EXERCISE AIM:
Below are the records; restate word for word the lines from the first through the one containing "A-site-ordered perovskite YCu3Mn4O12", and only those.

Collected data:
%%

First-principles data

Zr3TiN in Pm-3m was studied in r2SCAN, where its average Zr Bader charge equals 0.73 e, its average Ti Bader charge equals -0.10 e and its average N Bader charge equals -2.09 e.
A-site-ordered perovskite YCu3Mn4O12 in Im-3 was studied in r²SCAN+U, where its average Y Bader charge equals 2.25 e, its average Cu Bader charge equals 1.22 e, its average Mn Bader charge equals 1.98 e and its average O Bader charge equals -1.15 e.
Within r2SCAN, Ca4Zn3Si in Pmm2 is found to have an average Ca Bader charge of 1.33 e, an average Zn Bader charge of -1.21 e and an average Si Bader charge of -1.71 e.
Within r2SCAN, K2MgPd3F12 in C2/m is found to have an average K Bader charge of 0.94 e, an average Mg Bader charge of 1.80 e, an average Pd Bader charge of 1.52 e and an average F Bader charge of -0.69 e.
YbNiIn2 in Cmcm was studied in r2SCAN, where its average Yb Bader charge equals 1.34 e, its average Ni Bader charge equals -0.82 e and its average In Bader charge equals -0.26 e.
Within r²SCAN+rVV10, Na2TlGaSe4 in I-42m is found to have an average Na Bader charge of 0.87 e, an average Tl Bader charge of 0.74 e, an average Ga Bader charge of 1.07 e and an average Se Bader charge of -0.89 e.
Ti6GaAs2 in P-62m was studied in r2SCAN, where its average Ti Bader charge equals 1.00 e, its average Ga Bader charge equals -2.09 e and its average As Bader charge equals -1.96 e.
Within r²SCAN+rVV10, Sr2AuBi2 in C2/m is found to have an average Sr Bader charge of 1.38 e, an average Au Bader charge of -0.97 e and an average Bi Bader charge of -0.90 e.
Within r²SCAN+rVV10, RbPt2Te3 in R-3m is found to have an average Rb Bader charge of 0.80 e, an average Pt Bader charge of -0.47 e and an average Te Bader charge of 0.05 e.
Within r2SCAN, RbKF6 in C2/m is found to have an average Rb Bader charge of 0.94 e, an average K Bader charge of 0.92 e and an average F Bader charge of -0.31 e.
Within r2SCAN, CrAl5 in R-3c is found to have an average Cr Bader charge of -0.34 e and an average Al Bader charge of 0.07 e.
Within r2SCAN, La12InGe5 in Immm is found to have an average La Bader charge of 0.86 e, an average In Bader charge of -2.05 e and an average Ge Bader charge of -1.66 e.
NiRh5Al4 in P4/mmm was studied in r2SCAN, where its average Ni Bader charge equals 0.25 e, its average Rh Bader charge equals -1.72 e and its average Al Bader charge equals 2.09 e.
C3H4KN7O in P21 was studied in r²SCAN+rVV10, where its average K Bader charge equals 0.87 e, its average C Bader charge equals 1.06 e, its average O Bader charge equals -1.27 e, its average N Bader charge equals -0.68 e and its average H Bader charge equals 0.49 e.
Ba3MoO6 in P2_1/c was studied in r2SCAN, where its average Ba Bader charge equals 1.58 e, its average Mo Bader charge equals 2.88 e and its average O Bader charge equals -1.27 e.
Within r²SCAN+rVV10, C30H28N2O4S4 in P-1 is found to have an average C Bader charge of 0.17 e, an average H Bader charge of 0.04 e, an average O Bader charge of -1.21 e, an average N Bader charge of -1.26 e and an average S Bader charge of 0.29 e.
SrMnPoO6 in P312 was studied in r2SCAN, where its average Sr Bader charge equals 1.71 e, its average Mn Bader charge equals 2.00 e, its average Po Bader charge equals 2.96 e and its average O Bader charge equals -1.11 e.
Ca5AgIn4 in P4/mmm was studied in r2SCAN, where its average Ca Bader charge equals 1.31 e, its average Ag Bader charge equals -1.37 e and its average In Bader charge equals -1.30 e.
Within r²SCAN+rVV10, MgHgSn2As4 in I-4 is found to have an average Mg Bader charge of 1.59 e, an average Hg Bader charge of 0.13 e, an average Sn Bader charge of 0.84 e and an average As Bader charge of -0.85 e.
Cs2Bi2MnS5 in Pnma was studied in r²SCAN+rVV10, where its average Cs Bader charge equals 0.81 e, its average Bi Bader charge equals 1.36 e, its average Mn Bader charge equals 1.16 e and its average S Bader charge equals -1.10 e.
Ba2CrTaO6 in Fm-3m was studied in r²SCAN+U, where its average Ba Bader charge equals 1.58 e, its average Cr Bader charge equals 1.90 e, its average Ta Bader charge equals 2.94 e and its average O Bader charge equals -1.33 e.
Within r²SCAN+rVV10, MgInGaSe4 in I-4 is found to have an average Mg Bader charge of 1.64 e, an average In Bader charge of 1.12 e, an average Ga Bader charge of 1.08 e and an average Se Bader charge of -0.96 e.
Within r2SCAN, D022 TiAl3 in I4/mmm is found to have an average Ti Bader charge of 0.91 e and an average Al Bader charge of -0.30 e.
Within r²SCAN+rVV10, C6H4Cl2 in P21/c is found to have an average C Bader charge of 0.03 e, an average H Bader charge of 0.09 e and an average Cl Bader charge of -0.26 e.
K2MnO4 (potassium manganate(VI)) in Pnma was studied in r²SCAN+U, where its average K Bader charge equals 0.88 e, its average Mn Bader charge equals 1.99 e and its average O Bader charge equals -0.94 e.
Within r2SCAN, Mg4Au3Ge in P4/mmm is found to have an average Mg Bader charge of 1.61 e, an average Au Bader charge of -1.68 e and an average Ge Bader charge of -1.41 e.
Within r2SCAN, CaMg2Zn6 in P6/mmm is found to have an average Ca Bader charge of 1.30 e, an average Mg Bader charge of 1.55 e and an average Zn Bader charge of -0.74 e.
Within r2SCAN, Mg2ZrPd in Cmcm is found to have an average Zr Bader charge of 0.82 e and an average Pd Bader charge of -3.18 e.
Within r2SCAN, AgGa2Al5 in I4/mmm is found to have an average Ag Bader charge of -0.81 e, an average Ga Bader charge of -0.68 e and an average Al Bader charge of 0.43 e.
Within r²SCAN+rVV10, CsBa2I5 in Immm is found to have an average Cs Bader charge of 0.86 e, an average Ba Bader charge of 1.49 e and an average I Bader charge of -0.77 e.
Ba6Bi3O in Cmc2_1 was studied in r²SCAN+rVV10, where its average Ba Bader charge equals 1.23 e, its average Bi Bader charge equals -1.97 e and its average O Bader charge equals -1.48 e.
Nb4AuC2S in P-6m2 was studied in r2SCAN, where its average Nb Bader charge equals 1.54 e, its average Au Bader charge equals -1.10 e, its average C Bader charge equals -1.90 e and its average S Bader charge equals -1.27 e.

%%

ANSWER:
First-principles data

Zr3TiN in Pm-3m was studied in r2SCAN, where its average Zr Bader charge equals 0.73 e, its average Ti Bader charge equals -0.10 e and its average N Bader charge equals -2.09 e.
A-site-ordered perovskite YCu3Mn4O12 in Im-3 was studied in r²SCAN+U, where its average Y Bader charge equals 2.25 e, its average Cu Bader charge equals 1.22 e, its average Mn Bader charge equals 1.98 e and its average O Bader charge equals -1.15 e.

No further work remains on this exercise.